### Your assignment
Search for the word "orthorhombic" in the entries. Each line that holds it should be copied.

### The data
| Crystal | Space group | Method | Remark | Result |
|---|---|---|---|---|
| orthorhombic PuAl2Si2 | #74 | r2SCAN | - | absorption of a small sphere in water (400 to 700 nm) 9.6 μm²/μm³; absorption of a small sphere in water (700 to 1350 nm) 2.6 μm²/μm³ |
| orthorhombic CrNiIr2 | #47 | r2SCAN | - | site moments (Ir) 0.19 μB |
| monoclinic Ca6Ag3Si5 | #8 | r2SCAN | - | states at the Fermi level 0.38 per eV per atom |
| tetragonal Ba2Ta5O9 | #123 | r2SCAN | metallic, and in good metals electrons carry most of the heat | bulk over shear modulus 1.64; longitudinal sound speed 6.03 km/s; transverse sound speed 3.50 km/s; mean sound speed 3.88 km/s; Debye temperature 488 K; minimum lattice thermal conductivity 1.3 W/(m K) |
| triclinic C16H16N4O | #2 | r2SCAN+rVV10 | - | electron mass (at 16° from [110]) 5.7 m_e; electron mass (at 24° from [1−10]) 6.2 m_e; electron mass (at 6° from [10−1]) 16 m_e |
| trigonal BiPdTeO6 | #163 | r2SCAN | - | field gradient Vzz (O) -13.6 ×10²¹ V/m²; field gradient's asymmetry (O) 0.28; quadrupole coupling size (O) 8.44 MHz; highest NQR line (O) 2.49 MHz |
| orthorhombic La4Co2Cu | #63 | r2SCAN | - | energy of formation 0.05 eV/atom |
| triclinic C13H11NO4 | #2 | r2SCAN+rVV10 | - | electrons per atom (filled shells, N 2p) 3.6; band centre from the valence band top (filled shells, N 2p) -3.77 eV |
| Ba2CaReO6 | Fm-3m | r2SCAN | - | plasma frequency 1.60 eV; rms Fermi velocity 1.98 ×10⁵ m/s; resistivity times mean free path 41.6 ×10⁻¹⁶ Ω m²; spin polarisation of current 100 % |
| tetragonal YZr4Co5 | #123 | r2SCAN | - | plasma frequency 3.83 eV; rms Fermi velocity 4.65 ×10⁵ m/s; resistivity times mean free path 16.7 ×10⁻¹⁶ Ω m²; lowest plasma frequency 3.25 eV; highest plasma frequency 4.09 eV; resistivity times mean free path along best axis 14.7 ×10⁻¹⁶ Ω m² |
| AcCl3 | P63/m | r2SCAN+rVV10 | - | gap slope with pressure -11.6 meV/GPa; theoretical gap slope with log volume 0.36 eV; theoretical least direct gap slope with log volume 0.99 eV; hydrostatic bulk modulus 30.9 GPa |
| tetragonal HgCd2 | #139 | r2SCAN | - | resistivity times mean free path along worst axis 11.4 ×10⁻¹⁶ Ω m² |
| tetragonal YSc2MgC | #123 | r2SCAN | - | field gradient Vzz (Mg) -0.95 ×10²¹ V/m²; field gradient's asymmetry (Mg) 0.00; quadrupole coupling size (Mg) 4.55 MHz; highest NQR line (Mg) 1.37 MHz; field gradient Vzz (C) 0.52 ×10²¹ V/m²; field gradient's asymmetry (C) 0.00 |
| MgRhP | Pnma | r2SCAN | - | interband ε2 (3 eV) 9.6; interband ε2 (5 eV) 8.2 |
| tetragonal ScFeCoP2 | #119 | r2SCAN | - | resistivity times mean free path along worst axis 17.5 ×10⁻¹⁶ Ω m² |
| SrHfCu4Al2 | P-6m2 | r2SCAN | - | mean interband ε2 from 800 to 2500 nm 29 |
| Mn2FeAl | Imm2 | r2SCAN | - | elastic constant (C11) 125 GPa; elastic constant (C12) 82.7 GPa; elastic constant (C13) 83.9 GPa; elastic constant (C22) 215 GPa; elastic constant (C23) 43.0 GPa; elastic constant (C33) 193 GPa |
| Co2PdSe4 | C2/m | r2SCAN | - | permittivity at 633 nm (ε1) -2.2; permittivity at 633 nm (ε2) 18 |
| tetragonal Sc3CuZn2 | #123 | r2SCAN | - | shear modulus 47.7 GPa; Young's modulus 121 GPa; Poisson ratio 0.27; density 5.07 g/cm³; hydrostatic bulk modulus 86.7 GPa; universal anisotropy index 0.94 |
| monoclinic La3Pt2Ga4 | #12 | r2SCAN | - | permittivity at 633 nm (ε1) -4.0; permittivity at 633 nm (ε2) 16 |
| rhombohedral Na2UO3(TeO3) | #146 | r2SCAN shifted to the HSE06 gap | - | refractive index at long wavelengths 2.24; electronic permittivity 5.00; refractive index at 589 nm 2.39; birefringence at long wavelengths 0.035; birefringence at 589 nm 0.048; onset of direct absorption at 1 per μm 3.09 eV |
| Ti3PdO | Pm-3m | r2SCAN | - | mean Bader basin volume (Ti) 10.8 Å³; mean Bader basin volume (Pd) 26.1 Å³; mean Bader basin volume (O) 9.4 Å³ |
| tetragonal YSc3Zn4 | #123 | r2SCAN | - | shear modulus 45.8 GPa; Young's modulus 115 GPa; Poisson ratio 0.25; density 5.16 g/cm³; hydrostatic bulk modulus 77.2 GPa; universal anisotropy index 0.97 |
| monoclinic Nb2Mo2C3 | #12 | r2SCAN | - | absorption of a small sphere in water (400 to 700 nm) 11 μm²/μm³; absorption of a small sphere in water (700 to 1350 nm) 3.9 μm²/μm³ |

### Exercise answer
| orthorhombic PuAl2Si2 | #74 | r2SCAN | - | absorption of a small sphere in water (400 to 700 nm) 9.6 μm²/μm³; absorption of a small sphere in water (700 to 1350 nm) 2.6 μm²/μm³ |
| orthorhombic CrNiIr2 | #47 | r2SCAN | - | site moments (Ir) 0.19 μB |
| orthorhombic La4Co2Cu | #63 | r2SCAN | - | energy of formation 0.05 eV/atom |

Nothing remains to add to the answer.